◆ **What to do**
Output the data word for word. Begin at its first line and end at the line with "Calculations on ScGe2SbTe5".

Dataset entries:
————————

With DFT-r2SCAN, we obtain for SiO2 (Pccn) (+3% biaxial strain in the (100) plane) a hole mass (harmonic mean over directions) of 2.724 m_e and a mean in-plane stress, positive in tension of 6.428 GPa.
Calculations on ScGe2SbTe5 (P3m1) (+1% biaxial strain in the (0001) plane) with DFT-PBE yield a hole mass (harmonic mean over directions) of 0.125 m_e.
With DFT-PBEsol, we obtain for InSc5N6 (P2/m) (+2.4% biaxial strain in the (001) plane) a hole mass (harmonic mean over directions) of 0.415 m_e, an energy relative to the unstrained cell of 18.15 meV/atom and a mean in-plane stress, positive in tension of 10.43 GPa.
With r2SCAN+D3(BJ)-ATM, we obtain for In2Ga2SSe3 (P3m1) a hole mass (harmonic mean over directions) of 0.307 m_e.
Calculations on La2ScAlO6 (P4/mmm) with DFT-PBE (remark: doubtful) yield a hole mass (harmonic mean over directions) of 1.134 m_e.
With WC, we obtain for TiZrPb2O6 (Pmm2) (+1.6% biaxial strain in the (001) plane) (remark: doubtful) a hole mass (harmonic mean over directions) of 0.539 m_e.
Calculations on TiZrHf2O8 (C222) (+0.5% biaxial strain in the (001) plane) with DFT-PBEsol (remark: doubtful) yield a hole mass (harmonic mean over directions) of 2.795 m_e.
With SCAN, we obtain for B5P2As2Sb (Imm2) a hole mass (harmonic mean over directions) of 0.256 m_e.
Calculations on Zr2BiLiSe6 (Pmm2) (at 1.5 GPa) with DFT-PBEsol yield a hole mass (harmonic mean over directions) of 0.635 m_e.
With PBEsol+D3(BJ), we obtain for CdPTe3 (C2/m) (+2.4% biaxial strain in the (001) plane) a hole mass (harmonic mean over directions) of 0.411 m_e.
Calculations on La4Y2O9 (C2/m) with DFT-PBE (remark: doubtful) yield a hole mass (harmonic mean over directions) of 1.360 m_e.
Calculations on HfTi3O8 (Cm) (-1.5% biaxial strain in the (100) plane) with PW91 (remark: doubtful) yield a hole mass (harmonic mean over directions) of 3.402 m_e.
Calculations on CaGaSiH (P3m1) (on the lattice of CaGaGeH) with DFT-r2SCAN yield a hole mass (harmonic mean over directions) of 0.383 m_e.
Calculations on HfSi3O8 (P2) (+1.5% biaxial strain in the (001) plane, other dimensions held) with DFT (LDA) (remark: doubtful) yield a hole mass (harmonic mean over directions) of 2.071 m_e.
With DFT-PBEsol, we obtain for ZnSiO3 (R32) (-3% uniaxial strain along [0001], other dimensions held) (remark: doubtful) a hole mass (harmonic mean over directions) of 1.264 m_e.
With DFT-r2SCAN, we obtain for KGaSe2 (I-42d) a hole mass (harmonic mean over directions) of 0.595 m_e.
Calculations on MgGeO2 (P4mm) with rev-vdW-DF2 yield a hole mass (harmonic mean over directions) of 1.691 m_e.
Calculations on Ga2TeSe (R3m) with DFT-r2SCAN yield a hole mass (harmonic mean over directions) of 0.216 m_e.
Calculations on Al3Sc3YN7 (R3m) with BLYP (remark: doubtful: the gap is so narrow that the bands may be inverted) yield a hole mass (harmonic mean over directions) of 0.455 m_e.
With DFT-PBEsol, we obtain for ordered Cd0.75Zn0.25Te (Cm) (+1.5% biaxial strain in the (001) plane) a hole mass (harmonic mean over directions) of 0.189 m_e, an energy relative to the unstrained cell of 2.376 meV/atom and a mean in-plane stress, positive in tension of 0.848 GPa.
Calculations on AlB3N4 (Imm2) (at 1.5 GPa) with PBE+D3(BJ) (remark: doubtful) yield a hole mass (harmonic mean over directions) of 1.145 m_e.
With DFT-PBE, we obtain for AlScIn2N4 (Cm) (-2% uniaxial strain along [100]) a hole mass (harmonic mean over directions) of 1.256 m_e, an energy relative to the unstrained cell of 3.004 meV/atom and a uniaxial stress, positive in tension of -3.341 GPa.
With PBE+D3(BJ), we obtain for Ga6In2TeSe7 (P3m1) (+3.6% shear strain between [1-100] and [0001]) a hole mass (harmonic mean over directions) of 0.145 m_e, an energy relative to the unstrained cell of 0.966 meV/atom and a shear stress of 0.282 GPa.
With AM05, we obtain for GeSi5N8 (Pm) a hole mass (harmonic mean over directions) of 1.037 m_e.
Calculations on Al2GaInO6 (Cm) (+1.5% biaxial strain in the (100) plane) with DFT-PBEsol (remark: doubtful) yield a hole mass (harmonic mean over directions) of 3.040 m_e.
With PBE+D3(BJ), we obtain for In4Se3S (R3m) (-2.4% biaxial strain in the (0001) plane) a hole mass (harmonic mean over directions) of 0.194 m_e and a mean in-plane stress, positive in tension of -1.962 GPa.
With revPBE, we obtain for ordered HfS1.75Se0.25 (P3m1) (-2.25% biaxial strain in the (0001) plane) a hole mass (harmonic mean over directions) of 0.322 m_e.
Calculations on BaPbHfZrO6 (Pmmm) (-1% uniaxial strain along [010]) with rSCAN (remark: doubtful) yield a hole mass (harmonic mean over directions) of 1.606 m_e.
With RPBE+D3(BJ), we obtain for ordered In0.5Ga0.5Se (P63mc) a hole mass (harmonic mean over directions) of 0.171 m_e.
With DFT-PBE, we obtain for Sn2ZrBa3O9 (Cmmm) (remark: doubtful) a hole mass (harmonic mean over directions) of 1.110 m_e.
Calculations on HfGe2SiO8 (Pmmm) (at 7.5 GPa) with DFT-r2SCAN yield a hole mass (harmonic mean over directions) of 1.707 m_e.
Calculations on V2HgCdO7 (C2) with DFT (LDA) yield a hole mass (harmonic mean over directions) of 1.697 m_e.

With MS2, we obtain for Ir3TeS (space group R3) a density of states within about 0.4 eV of the Fermi level of 0.696 states/eV per atom.
Calculations on the point defect Zn_{In} (site 2 of 5) in Sr2MgIn7 (space group P-4m2) (substitution level 1/28) with r2SCAN+SOC yield a density of states within about 0.4 eV of the Fermi level of 0.264 states/eV per atom.
Calculations on Ca2CrPO7 (space group Cm) with DFT-PBEsol yield a density of states within about 0.4 eV of the Fermi level of 0.232 states/eV per atom, a spin polarisation near the Fermi level of 98.01 % and a largest spin moment on one atom of 0.760 μB.
Calculations on the neutral point defect C_{i} in FeIr2 (space group C2/c) (48-atom supercell) with DFT-r2SCAN yield a density of states within about 0.4 eV of the Fermi level of 0.948 states/eV per atom, a net spin moment of the cell of 0.002 μB and a largest spin moment on one atom of 3.180 μB.
Calculations on B substituting for C (site 4 of 6) in Sn3Si5C6Ge2 (space group P1) (1 in 12) with DFT-r2SCAN yield a density of states within about 0.4 eV of the Fermi level of 0.049 states/eV per atom.
With DFT-PBEsol, we obtain for YCu2Ga2 (space group P4/nmm) a density of states within about 0.4 eV of the Fermi level of 0.463 states/eV per atom.
With DFT-PBEsol, we obtain for the neutral point defect B_{i} in Hf3Ti2Pt3 (space group P6_3/mcm) (32-atom supercell) a density of states within about 0.4 eV of the Fermi level of 0.913 states/eV per atom.
With HISS, we obtain for the point defect Al_{In} in Ca2IrInN (space group P4/mmm) (substitution level 1/6) a density of states within about 0.4 eV of the Fermi level of 0.356 states/eV per atom.
With PBEsol+SOC, we obtain for CeIrIn5 (space group P4/mmm) a density of states within about 0.4 eV of the Fermi level of 1.093 states/eV per atom, a largest spin moment on one atom of 0.515 μB and a largest orbital moment on one atom, in size of 0.368 μB.
With optPBE-vdW, we obtain for La3CuN3 (space group P4/mmm) a density of states within about 0.4 eV of the Fermi level of 0.237 states/eV per atom.
Calculations on AlCoNiCu (space group Pmmm) with TM yield a density of states within about 0.4 eV of the Fermi level of 0.727 states/eV per atom, a spin polarisation near the Fermi level of -45.94 % and a largest spin moment on one atom of 0.879 μB.
Calculations on InSn3Te4 (space group P4/mmm) with rev-vdW-DF2 yield a density of states within about 0.4 eV of the Fermi level of 0.261 states/eV per atom.
With DFT-PBEsol, we obtain for the neutral point defect v_{V} (next to 2 Rh and 6 V) in V8Rh (space group I4/mmm) (27-atom supercell) a density of states within about 0.4 eV of the Fermi level of 1.213 states/eV per atom.
With vdW-DF2, we obtain for the point defect Ca_{Y} (site 2 of 2) in Y3ScPt12 (space group P4/mmm) (substitution level 1/6) a density of states within about 0.4 eV of the Fermi level of 0.682 states/eV per atom.
Calculations on the point defect As_{Si} (site 3 of 4) in ordered Sn0.125Ge0.625Si0.25 (space group P3m1) (25% As-doped) with PBEsol+SOC yield a density of states within about 0.4 eV of the Fermi level of 0.191 states/eV per atom.
With r2SCAN+rVV10, we obtain for BaCuCrAs2 (space group I-4m2) a density of states within about 0.4 eV of the Fermi level of 0.383 states/eV per atom, a spin polarisation near the Fermi level of 95.13 % and a largest spin moment on one atom of 3.213 μB.
With DFT-HSE06, we obtain for the point defect Sn_{Mo} (10-fold site) in MoAl4 (space group Cm) (substitution level 1/6) a density of states within about 0.4 eV of the Fermi level of 0.175 states/eV per atom.
Calculations on the point defect Pd_{Ge} in Y5Ge3 (space group P6_3/mcm) (substitution level 1/12) with DFT-PBEsol yield a density of states within about 0.4 eV of the Fermi level of 0.724 states/eV per atom.
With OFR2, we obtain for a neutral Ti vacancy in Ti6PdAu (space group Pm-3) (32-atom cell) a density of states within about 0.4 eV of the Fermi level of 1.257 states/eV per atom.
Calculations on Ba2V2Ni2As3P (space group C2) with DFT-r2SCAN yield a density of states within about 0.4 eV of the Fermi level of 0.479 states/eV per atom, a spin polarisation near the Fermi level of 41.17 %, a largest spin moment on one atom of 1.541 μB and an energy of mixing from BaVNiP2 and BaVNiAs2 in the I-4m2 structure of 1.391 meV/atom.
With DFT-PBEsol, we obtain for the point defect In_{Ge} (next to 1 Ge and 4 Rh) in Y2IrRh3Ge4 (space group C222) (substitution level 1/12) a density of states within about 0.4 eV of the Fermi level of 0.445 states/eV per atom.
With HISS, we obtain for the neutral point defect V_{As} (4-fold site) in Y2Ni4CuAs3 (space group P-4m2) (30-atom supercell) (remark: doubtful: the average over energy may be far from the value at the Fermi level itself, and can even change the other way) a density of states within about 0.4 eV of the Fermi level of 0.352 states/eV per atom.
Calculations on Ca3PdGa3Sn2 (space group P-62m) with DFT (LDA) yield a density of states within about 0.4 eV of the Fermi level of 0.407 states/eV per atom.
Calculations on the point defect Cu_{Cr} (8-fold site) in Cr3Au5 (space group Cmmm) (8.33% Cu-doped) with DFT-HSE06 (remark: not the ground state) yield a density of states within about 0.4 eV of the Fermi level of 0.285 states/eV per atom, a spin polarisation near the Fermi level of 12.60 %, a net spin moment of the cell of 49.91 μB and a largest spin moment on one atom of 4.175 μB.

Simulation summary

## Cs$_2$AgCuO$_4$ (Amm2), neutral point defect V$_{Cu}$, 32-atom supercell
r2SCAN0 results
theoretical E$_{LUMO}$ − E$_{HOMO}$: 1.944 eV
net magnetic moment of the simulation cell (spin only): 3 μB
maximum local spin moment: 0.872 μB

## ordered In$_{1.5}$Ga$_{1.5}$BAs$_4$ (Pm), point defect Si$_{In}$ (site 1 of 3), substituted fraction x = 1/6
DFT (r2SCAN) results
theoretical E$_{LUMO}$ − E$_{HOMO}$: 0.000 eV

## In$_2$Al$_5$P$_3$Sb$_4$ (R3m), point defect S$_{P}$ (next to 1 Al and 3 In), doped with 16.7% sulfur
SG4 results
theoretical E$_{LUMO}$ − E$_{HOMO}$: 0.000 eV

## TeSe2 (C2), neutral Li interstitial, 24-atom cell
HSE06+D3(BJ) results
theoretical E$_{LUMO}$ − E$_{HOMO}$: 0.000 eV

## Ca$_3$Ga$_2$O$_6$ (I4/mmm), point defect N$_{O}$ (2-fold site), doped with 4.17% nitrogen
DFT (PBEsol) results
theoretical E$_{LUMO}$ − E$_{HOMO}$: 0.218 eV

## Si$_6$CGe$_5$ (C222), neutral point defect Ge$_{i}$, 24-atom supercell
SCAN results
theoretical E$_{LUMO}$ − E$_{HOMO}$: 0.000 eV

## Ga$_5$AlAs$_2$Sb$_4$ (Pmm2), neutral point defect V$_{Ga}$ (site 3 of 5), 24-atom supercell
rev-vdW-DF2+U results
theoretical E$_{LUMO}$ − E$_{HOMO}$: 0.000 eV

## RaB$_2$PbO$_6$ (R-3), neutral point defect F$_{i}$, 30-atom supercell
hybrid DFT (HSE06) results
theoretical E$_{LUMO}$ − E$_{HOMO}$: 0.382 eV
net magnetic moment of the simulation cell (spin only): 1 μB
maximum local spin moment: 0.218 μB

## In$_6$GaAs$_5$Sb$_2$ (Cm)
hybrid DFT (HSE06) results
theoretical E$_{LUMO}$ − E$_{HOMO}$: 0.093 eV

## scheelite-type LuVO4 (I41/a), Ti substituting for Lu, 1 in 4
hybrid DFT (HSE06) results
theoretical E$_{LUMO}$ − E$_{HOMO}$: 1.857 eV
net magnetic moment of the simulation cell (spin only): 1 μB
maximum local spin moment: 0.777 μB

## MgCu$_2$SnSe$_4$ (Pmn2$_1$)
hybrid DFT (HSE06) results
theoretical E$_{LUMO}$ − E$_{HOMO}$: 1.124 eV

## Sc$_7$CoBr$_{12}$ (R-3), point defect Hf$_{Sc}$ (next to 5 Br and 1 Co), doped with 7.14% hafnium
DFT (LDA) results
theoretical E$_{LUMO}$ − E$_{HOMO}$: 0.000 eV

## CdSe (Fm-3m), As substituting for Se, 1 in 27
DFT (LDA) results
theoretical E$_{LUMO}$ − E$_{HOMO}$: 0.000 eV

## Ga7P4Sb3 (Cm), As substituting for Sb (site 1 of 3), 1 in 9
OFR2 results
theoretical E$_{LUMO}$ − E$_{HOMO}$: 0.000 eV

## SnGe5Si2 (Pm)
DFT (r2SCAN) results
theoretical E$_{LUMO}$ − E$_{HOMO}$: 0.000 eV

## In$_2$Ga$_5$Sb$_7$ (P1), point defect S$_{Sb}$ (site 5 of 7), substituted fraction x = 1/14
optB86b-vdW results
theoretical E$_{LUMO}$ − E$_{HOMO}$: 0.000 eV

## KTl (P6$_3$/mmc), point defect Pb$_{Tl}$ (site 1 of 2), substituted fraction x = 1/16
hybrid DFT (HSE06) results
remark: doubtful
theoretical E$_{LUMO}$ − E$_{HOMO}$: 0.154 eV
net magnetic moment of the simulation cell (spin only): 1 μB

## ordered GeSb$_2$Se$_{0.5}$Te$_{3.5}$ (Pm)
r2SCAN+rVV10 results
theoretical E$_{LUMO}$ − E$_{HOMO}$: 0.123 eV

## KTaN$_2$ (I-42d), point defect C$_{N}$, substituted fraction x = 1/16
DSH results
theoretical E$_{LUMO}$ − E$_{HOMO}$: 1.786 eV
net magnetic moment of the simulation cell (spin only): 1 μB
maximum local spin moment: 0.452 μB

## PoO$_2$ (Fm-3m), point defect Sb$_{Po}$, substituted fraction x = 1/16
hybrid DFT (HSE06) results
theoretical E$_{LUMO}$ − E$_{HOMO}$: 1.036 eV
net magnetic moment of the simulation cell (spin only): 1 μB
maximum local spin moment: 0.251 μB

## TiSe5 (Cmcm), Te substituting for Se (3-fold site), 10% Te
HSE06+D3(BJ) results
remark: doubtful: the k-points may have missed a band edge, or a crossing of bands
theoretical E$_{LUMO}$ − E$_{HOMO}$: 0.072 eV

## TlNbOF4 (C2), Ge substituting for Nb, 1 in 4
DD-RSH-CAM results
theoretical E$_{LUMO}$ − E$_{HOMO}$: 5.651 eV
net magnetic moment of the simulation cell (spin only): 1 μB
maximum local spin moment: 0.881 μB

## CrPO$_5$ (Cc), neutral point defect V$_{P}$, 28-atom supercell
DFT (r2SCAN) results
theoretical E$_{LUMO}$ − E$_{HOMO}$: 0.398 eV

## In$_4$N$_2$PAs (Pmm2), point defect S$_{P}$, substituted fraction x = 1/4
hybrid DFT (HSE06) results
theoretical E$_{LUMO}$ − E$_{HOMO}$: 0.000 eV

## LiFeO$_3$ (P1), neutral point defect V$_{O}$ (site 6 of 6), 30-atom supercell
HISS results
remark: not the ground state
theoretical E$_{LUMO}$ − E$_{HOMO}$: 2.209 eV
net magnetic moment of the simulation cell (spin only): 18 μB
maximum local spin moment: 3.265 μB

## ordered In$_{0.875}$Ga$_{0.125}$P$_{0.875}$Sb$_{0.125}$ (Cm), neutral point defect V$_{In}$ (site 5 of 7), 32-atom supercell
AM05 results
remark: doubtful: the moment doesn't fit the electron count, so bands are partly filled on this k-mesh
theoretical E$_{LUMO}$ − E$_{HOMO}$: 0.000 eV

## In5GaSe3S3 (P3m1), Pb substituting for Ga, 1 in 4
SOGGA results
remark: doubtful: the moment doesn't fit the electron count, so bands are partly filled on this k-mesh
theoretical E$_{LUMO}$ − E$_{HOMO}$: 0.000 eV

## CsCdVCl$_6$ (P312), neutral point defect Xe$_{i}$, 27-atom supercell
hybrid DFT (HSE06) results
theoretical E$_{LUMO}$ − E$_{HOMO}$: 2.969 eV
net magnetic moment of the simulation cell (spin only): 6 μB
maximum local spin moment: 1.831 μB

## ordered In$_{0.75}$Ga$_{0.25}$As (P3m1), point defect Si$_{Ga}$, substituted fraction x = 1/4
hybrid DFT (HSE06) results
theoretical E$_{LUMO}$ − E$_{HOMO}$: 0.000 eV

## Ga$_3$B$_3$NAs$_5$ (P2)
WC results
theoretical E$_{LUMO}$ − E$_{HOMO}$: 0.000 eV

## ordered AgInSe$_{0.5}$Te$_{1.5}$ (C2)
DFT (LDA) results
theoretical E$_{LUMO}$ − E$_{HOMO}$: 0.075 eV

## Bi2Se3 (R-3c), Ti substituting for Bi, 1 in 12
hybrid DFT (HSE06) results
theoretical E$_{LUMO}$ − E$_{HOMO}$: 1.148 eV
net magnetic moment of the simulation cell (spin only): 1 μB
maximum local spin moment: 0.892 μB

————————

◆ **Answer for the task**
With DFT-r2SCAN, we obtain for SiO2 (Pccn) (+3% biaxial strain in the (100) plane) a hole mass (harmonic mean over directions) of 2.724 m_e and a mean in-plane stress, positive in tension of 6.428 GPa.
Calculations on ScGe2SbTe5 (P3m1) (+1% biaxial strain in the (0001) plane) with DFT-PBE yield a hole mass (harmonic mean over directions) of 0.125 m_e.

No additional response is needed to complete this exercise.